[WORK TASK]
All lines holding the string "separately" should be copied from the data below.

[DATA PROVIDED]
DFT results

Nb5GaSn2 (I4/mcm) (r2SCAN structure) was studied in LAK + Boltzmann transport with a constant mean free path (remark: not checked against measurements), where its transverse orbital magnetoresistance Δρ/ρ (averaged over three axes, with field times mean free path at 100 T nm) equals 4.8 %, its transverse orbital magnetoresistance Δρ/ρ (averaged over three axes, with field times mean free path at 1000 T nm) equals 73 %, its longitudinal orbital magnetoresistance Δρ/ρ (averaged over three axes, with field times mean free path at 100 T nm) equals 2.2 % and its longitudinal orbital magnetoresistance Δρ/ρ (averaged over three axes, with field times mean free path at 1000 T nm) equals 22 %.

the gas-phase reaction [BiI3]2 → 2 BiI3 was studied in a collision-limit estimate on ωB97M-V//PBE0-D3(BJ) (remark: not checked against measurements; at the collision or kT/h limit), where its log10 of an upper bound on the high-pressure rate constant in s⁻¹ (200 °C) equals 13.0.

a vacant Si site on the Si-terminated (10-11) facet of VSi2 in the C40 structure (lowest-energy displacement pattern found for the top atoms in the termination's own unit cell) was studied in PBEsol (remark: the same calculation in r2SCAN missed its lab check on pure metals' adatoms; uses lower magnetic states in which it wasn't relaxed; this form of the face wouldn't be stable in equilibrium; the path runs obliquely to this direction), where its migration barrier (along [010]) equals 1.31 eV, its activation energy of diffusion, formation plus migration (along [010], stoichiometric crystal at 300 °C) equals 1.65 eV, its migration barrier (across [010]) equals 1.31 eV and its activation energy of diffusion, formation plus migration (across [010], stoichiometric crystal at 300 °C) equals 1.65 eV.

the dissociation of adsorbed CH2CNCH into adsorbed CH2CNC and H on Ir(111) was studied in harmonic transition-state theory on RPBE//rev-vdW-DF2, where its log10 of the forward rate constant in s⁻¹ (200 °C) equals 5.5, its log10 of the forward rate constant in s⁻¹ (300 °C) equals 6.8, its log10 of the forward rate constant in s⁻¹ (400 °C) equals 7.7 and its log10 of the backward rate constant in s⁻¹ (300 °C, per site at unit coverages) equals 8.5.

Sn on Al's site in wurtzite AlN (P63mc) (charge -1, no free-carrier scattering, 1e20 defects/cm³) was studied in HSE06 (partly with r2SCAN force constants) + T-matrix and Boltzmann transport (remark: the same calculation in r2SCAN missed its lab check on dopants that give free carriers), where its mean phonon-defect scattering rate from the mass change alone (2 THz) equals 1.9 ns⁻¹, its mean phonon-defect scattering rate from the mass change alone (3 THz) equals 17 ns⁻¹, its mean phonon-defect scattering rate from the mass change alone (4 THz) equals 160 ns⁻¹, its mean phonon-defect scattering rate from the mass change alone (6 THz) equals 140 ns⁻¹, its mean phonon-defect scattering rate from the mass change alone (8 THz) equals 59 ns⁻¹ and its mean phonon-defect scattering rate from the mass change alone (12 THz) equals 69 ns⁻¹.

A Ga atom (bonded to 4 O at 1.84 to 1.88 Å) in reduced-density amorphous InGaZnO4 (ρ = 5.24 g cm⁻³) (pristine, quenched model 2) was studied in r²SCAN (remark: such values missed their lab check; a learned potential made the glass), where its quadrupole coupling C_Q of ⁷¹Ga equals 18.2 MHz and its field-gradient asymmetry η equals 0.74.

Within r2SCAN+rVV10, (tert-butyl)phosphine adsorbed on bare Si0.5Ge0.5(100), with buckled dimers (p(2×2)) (1.22 nm² cell) (remark: not checked against measurements; one random arrangement of the alloy) is found to have a molecular adsorption energy (negative if bound) of -1.80 eV.

the reaction 3 Rh(CH2CHCH2)3(g) + 4 SiH4(g) → Rh3Si4(s) + 9 CH3CHCH2(g) + 7/2 H2(g) was studied in RPBE//rev-vdW-DF2 (remark: this method missed its lab check, putting depositions too far uphill), where its electronic reaction energy equals -11.98 eV, its reaction free energy with each gas at 1 bar (200 °C) equals -15.96 eV, its reaction free energy with each gas at 1 bar (300 °C) equals -16.87 eV and its reaction free energy with each gas at 1 bar (400 °C) equals -17.77 eV.

BI3/Mo(110) was studied in rev-vdW-DF2 (remark: some starts fell apart, so it may be short-lived), where its shortest bond from adsorbate I to surface Mo equals 2.83 Å and its longest I-B bond length within the adsorbate equals 2.22 Å.

Within LAK on r2SCAN geometries, an O atom (bonded to 3 In; 3.10 Å from the defect) at an O vacancy (charge 0; the missing O was bonded to 3 In; nearest metals In at 1.7 Å, In at 2.0 Å, In at 2.6 Å, In at 3.8 Å and In at 3.8 Å) in In2O3 (amorphous) (remark: such values missed their lab check; a learned potential made the glass; it may ionize in a larger cell) is found to have a quadrupole coupling C_Q of ¹⁷O of 4.09 MHz.

initially bare Al(111), after adsorbing 4.8 S per nm² (0.83 nm² cell) was studied in rev-vdW-DF2//r2SCAN+rVV10 (remark: r2SCAN+rVV10 missed its lab check on level shifts), where its work function equals 4.81 eV and its change in work function from the unmodified surface equals 0.57 eV.

the gas-phase dissociative ionization e⁻ + Ta(O)Me → TaMe + O⁺ + 2 e⁻ was studied in ωB97M-V//ωB97X-D3(BJ) (remark: not checked against measurements; spin-contaminated), where its thermochemical threshold energy at 0 K equals 21.60 eV.

the gas-phase reaction [InCl2(SH)]2 → 2 InCl2(SH) was studied in CCSD(T)//PBE0-D3(BJ) (remark: not checked against measurements), where its dissociation enthalpy at 298 K equals 139.9 kJ/mol.

The reaction SiMe3(NMe2) → C5H14NSi* + H* (by C-H scission; SiMe3(NMe2) = (dimethylamino)trimethylsilane) on bare CoSi2(111) with the surface stacking sequence Si/Co/Si (supercell area of 1.10 nm²) was studied in r2SCAN+rVV10, where its C-H distance at the transition state (a bond that the reaction breaks) equals 1.72 Å, its lower bound on the transition state's imaginary frequency equals 381 cm-1 and its zero-point correction to the transition-state energy (relative to the separated reactants) equals -0.14 eV.

planar-constrained hexagonal h-Al0.67Sc0.33N with 16.7% of the cations replaced by Ga (cell and ions relaxed to zero stress, single Al24Sc16Ga8N48 SQS cell) was studied in HSE06 on r2SCAN+rVV10 geometries (remark: not checked against measurements), where its highest filled level relative to the wurtzite phase's (aligned at the anions) equals 1.23 eV and its lowest empty level relative to the wurtzite phase's (aligned at the anions) equals -0.49 eV.

The point defect Co_{Ga} in β-Ga2O3 (C2/m, no. 12) (lowest-energy structure taken separately for each charge) was studied in HSE06 (remark: the supercell may bias an open shell's anisotropy; not checked against measurements), where its lowest principal value of the elastic dipole (positive if it expands the crystal) (charge +1, Fermi level at the valence band top) equals -6.4 eV, its middle principal value of the elastic dipole (positive if it expands the crystal) (charge +1, Fermi level at the valence band top) equals -5.3 eV and its highest principal value of the elastic dipole (positive if it expands the crystal) (charge +1, Fermi level at the valence band top) equals -5.1 eV.

The reaction Si-O + H2S → Si-SH + H-O of one molecule with one Si-O bond in low-k organosilicate glass (SiCOH) with a 2:3 CH3:Si ratio (Si27C18O45H54 supercell) (at one 1.64 Å bond selected for a low product energy, attacked Si coordinated by 3 O and 1 C, leaving O by 2 Si, Si–O–Si angle 134°) was studied in transition-state theory on r2SCAN+rVV10 (remark: not checked against measurements; the glass is a bond-switching model; rough, as the saddle's unstable mode wasn't resolved; no tunnelling or back reaction), where its log10 of the prefactor in s⁻¹ (including the zero-point term, 25 °C) equals 11.4, its log10 of the rate constant in s⁻¹ (once the molecule is beside the bond, 400 °C) equals -4.0, its log10 of the prefactor in s⁻¹ (including the zero-point term, 400 °C) equals 11.1, its log10 of the rate constant in s⁻¹ (once the molecule is beside the bond, 900 °C) equals 2.4 and its log10 of the prefactor in s⁻¹ (including the zero-point term, 900 °C) equals 11.0.

the gas-phase dissociative ionization e⁻ + Rh(C5Me5)(cod) → Rh(C5Me5) + cod⁺ + 2 e⁻ (cod: 1,5-cyclooctadiene) was studied in r2SCAN-D4//ωB97X-D3(BJ) (remark: not checked against measurements; the double hybrid and the other functionals disagree), where its thermochemical threshold energy at 0 K equals 12.30 eV.

Within ωB97M-V//r2SCAN+rVV10, the reaction Hf* + 4 F* + TMEDA(g) → Hf vacancy + HfF4(TMEDA)(g) (TMEDA = tetramethylethylenediamine) at a top Hf atom (originally bonded to 6 F) on amorphous-phase HfF4 (cell area 1.39 nm²) (remark: not checked against measurements; one site of one small amorphous model) is found to have an overall reaction energy per atom removed of 0.86 eV.

The C_{O}–Ga_{Si} center in alpha-quartz SiO2 (charge -1, C1 symmetry, atom: the defect's C, with 1 Si and 1 Ga as neighbours) was studied in r²SCAN, where its on-site force constant (stiffest axis, with all other atoms held) equals 40.3 eV/Å², its on-site force constant (middle axis, with all other atoms held) equals 8.67 eV/Å² and its on-site force constant (softest axis, with all other atoms held) equals 3.41 eV/Å².

Within ωB97M-V//r2SCAN+rVV10, a full inhibitor layer of butanethiol (bound by BuSH + OH* → C4H9S* + H2O) on Si(100)-(2×1):OH,H (one pair per dimer, OH confined to one side of the dimer row) (A = 1.18 nm², θ = 3.4 molecules nm⁻²) (remark: r2SCAN+rVV10 missed its lab check on layers' densities and losses; this layer may not form) is found to have a mean reaction energy per molecule of -0.23 eV and a reaction energy of putting back the most weakly held molecule of -0.21 eV.

Within RPBE//r2SCAN+rVV10, the etch step *RuCl2 + *Cl → RuCl3(g) (the Ru is an adatom, and takes Cl from the terrace) on Ru(0001) with 4.0 Cl per nm² on its terrace (1.01 nm² cell) (remark: not checked against measurements; a structure isn't fully relaxed; its electronic state is in doubt; other bonds change too) is found to have an activation barrier of 0.90 eV and a reverse barrier (from the adsorbed products) of 0.47 eV.

Within DD-PBE0, a self-trapped-hole peroxide center with net charge +2 in amorphous In-Ga mixed oxide ([In]:[Ga] = 1:1) (on atoms within a few Å of an O site at the VBM, initially bonded to Ga (1.85 Å), In (2.02 Å) and In (2.22 Å), EF at the CBM, relative to the pristine film) (remark: a learned potential made the glass; not checked against measurements, and a related check on crystals missed; one site in one model) is found to have a formation energy (charge +2) of 3.50 eV.

The reaction C2H2(g) → C2H2* (addition to dangling bonds; one C atom bonds to each site) at an atom of a step's edge and a top atom bonded to it (bare Si and bare C) on otherwise H-covered 4H-SiC(000-1) with bilayer steps (2.62 nm² cell) was studied in rev-vdW-DF2//r2SCAN+rVV10 (remark: r2SCAN+rVV10 missed its lab check on barriers), where its activation barrier (from the adsorbed state) equals 0.19 eV, its transition-state energy (relative to the separated reactants) equals -0.16 eV, its reverse barrier equals 2.55 eV and its overall barrier (largest rise from any state to a later one) equals 0.19 eV.

Within rev-vdW-DF2, SiHBr3(ads) → SiHBr2(ads) + Br(ads) on Si-terminated NbSi2(10-12) (remark: not checked against measurements) is found to have a reaction energy (each species adsorbed separately) of -1.35 eV.

polar orthorhombic (Pca21) ZrO2 with Gd on 3.12% of the cation sites and Nb on 3.12% of the cation sites (unstressed, one Zr30GdNbO64 special quasi-random structure, single-domain, long axis labelled 1, positive 3 along the polarization relative to the fluorite parent phase) was studied in r2SCAN+rVV10 (remark: not checked against measurements), where its piezoelectric constant d33 equals -2.8 pm/V, its piezoelectric constant d31 equals -3.1 pm/V, its piezoelectric constant d32 equals -3.1 pm/V, its piezoelectric constant d15 equals -3.1 pm/V, its piezoelectric constant d24 equals 8.9 pm/V and its piezoelectric constant d33,f of a clamped film (along c) equals -4.78 pm/V.

the addition RuO4(g) + H2O(g) → RuO3(OH)2(g) was studied in transition-state theory with Eckart tunneling on r2SCAN-D4//ωB97X-D3(BJ) (remark: not checked against measurements; may be far slower at low pressure), where its log10 of the rate constant in cm³ molecule⁻¹ s⁻¹ (100 °C, high-pressure limit) equals -28.0, its log10 of the rate constant in cm³ molecule⁻¹ s⁻¹ (200 °C, high-pressure limit) equals -24.8, its log10 of the rate constant in cm³ molecule⁻¹ s⁻¹ (300 °C, high-pressure limit) equals -22.7 and its log10 of the rate constant in cm³ molecule⁻¹ s⁻¹ (400 °C, high-pressure limit) equals -21.1.

the aqueous cleavage of the Si-O bond of SiF3-OH by OH⁻ (microsolvated by 3 extra waters, 1 mol/L etchant, associative route) was studied in PBE0-D3(BJ)/SMD//B3LYP-D4 (remark: this method missed its lab check; the change with temperature is unreliable), where its log10 of the Eyring rate per bond in s⁻¹ (80 °C, 1 mol/L of etchant) equals 3.0.

Within scalar-relativistic PBE0, a pair of neutral C and Sn atoms in vacuum (lowest electronic state found, classical scattering, repulsive part of the potential, vs. center-of-mass energy) (remark: not checked against measurements) is found to have a momentum-transfer cross section (at 100 eV) of 2.72 Å², a momentum-transfer cross section (at 300 eV) of 1.56 Å², a momentum-transfer cross section (at 1000 eV) of 0.758 Å² and a momentum-transfer cross section (at 3000 eV) of 0.330 Å².

The reaction O-[C3H9Si]* + HfCp2Me2 → O-Hf(C5H5)2Me* + [C3H9Si]Me (HfCp2Me2 = bis(cyclopentadienyl)dimethylhafnium) at a full inhibitor layer of (dimethylamino)trimethylsilane (bound by SiMe3(NMe2) + H* → SiC3H9* + C2H7N; 2.5 per nm²), less one molecule per cell, on amorphous HfO2 film surface with an areal OH density of 6.7/nm² (1.19 nm² supercell, gas pressure 10 Pa) was studied in transition-state theory on rev-vdW-DF2//r2SCAN+rVV10 (remark: not checked against measurements; a higher saddle may lie on the way; an unconfirmed saddle; one patch of a glass that a learned potential made; with estimated vibrations), where its log10 of the net rate per site in s⁻¹, ignoring competing reactions (150 °C) equals -32.6, its log10 of the net rate per site in s⁻¹, ignoring competing reactions (250 °C) equals -26.9 and its log10 of the net rate per site in s⁻¹, ignoring competing reactions (350 °C) equals -23.0.

Within optB88-vdW//rev-vdW-DF2, the reaction CH2CH* → CH2* + CH* on Al-terminated Al3Ta(110) (remark: not checked against measurements) is found to have a reaction energy (each species adsorbed separately) of -0.01 eV.

Within rev-vdW-DF2//r2SCAN+rVV10, AlMe3 adsorbed on chlorinated α-Al2O3(0001), with 5.1 terminal Cl and 5.1 bridging OH per nm² (adsorbed without dissociation, 0.73/nm²) (remark: not checked against measurements; counts from the monomer, though the vapour can be largely dimers; at best metastable, as a reacted form is lower in r2SCAN+rVV10) is found to have an adsorption energy (negative if bound) of -0.44 eV.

[RESPONSE]
The point defect Co_{Ga} in β-Ga2O3 (C2/m, no. 12) (lowest-energy structure taken separately for each charge) was studied in HSE06 (remark: the supercell may bias an open shell's anisotropy; not checked against measurements), where its lowest principal value of the elastic dipole (positive if it expands the crystal) (charge +1, Fermi level at the valence band top) equals -6.4 eV, its middle principal value of the elastic dipole (positive if it expands the crystal) (charge +1, Fermi level at the valence band top) equals -5.3 eV and its highest principal value of the elastic dipole (positive if it expands the crystal) (charge +1, Fermi level at the valence band top) equals -5.1 eV.
Within rev-vdW-DF2, SiHBr3(ads) → SiHBr2(ads) + Br(ads) on Si-terminated NbSi2(10-12) (remark: not checked against measurements) is found to have a reaction energy (each species adsorbed separately) of -1.35 eV.
Within optB88-vdW//rev-vdW-DF2, the reaction CH2CH* → CH2* + CH* on Al-terminated Al3Ta(110) (remark: not checked against measurements) is found to have a reaction energy (each species adsorbed separately) of -0.01 eV.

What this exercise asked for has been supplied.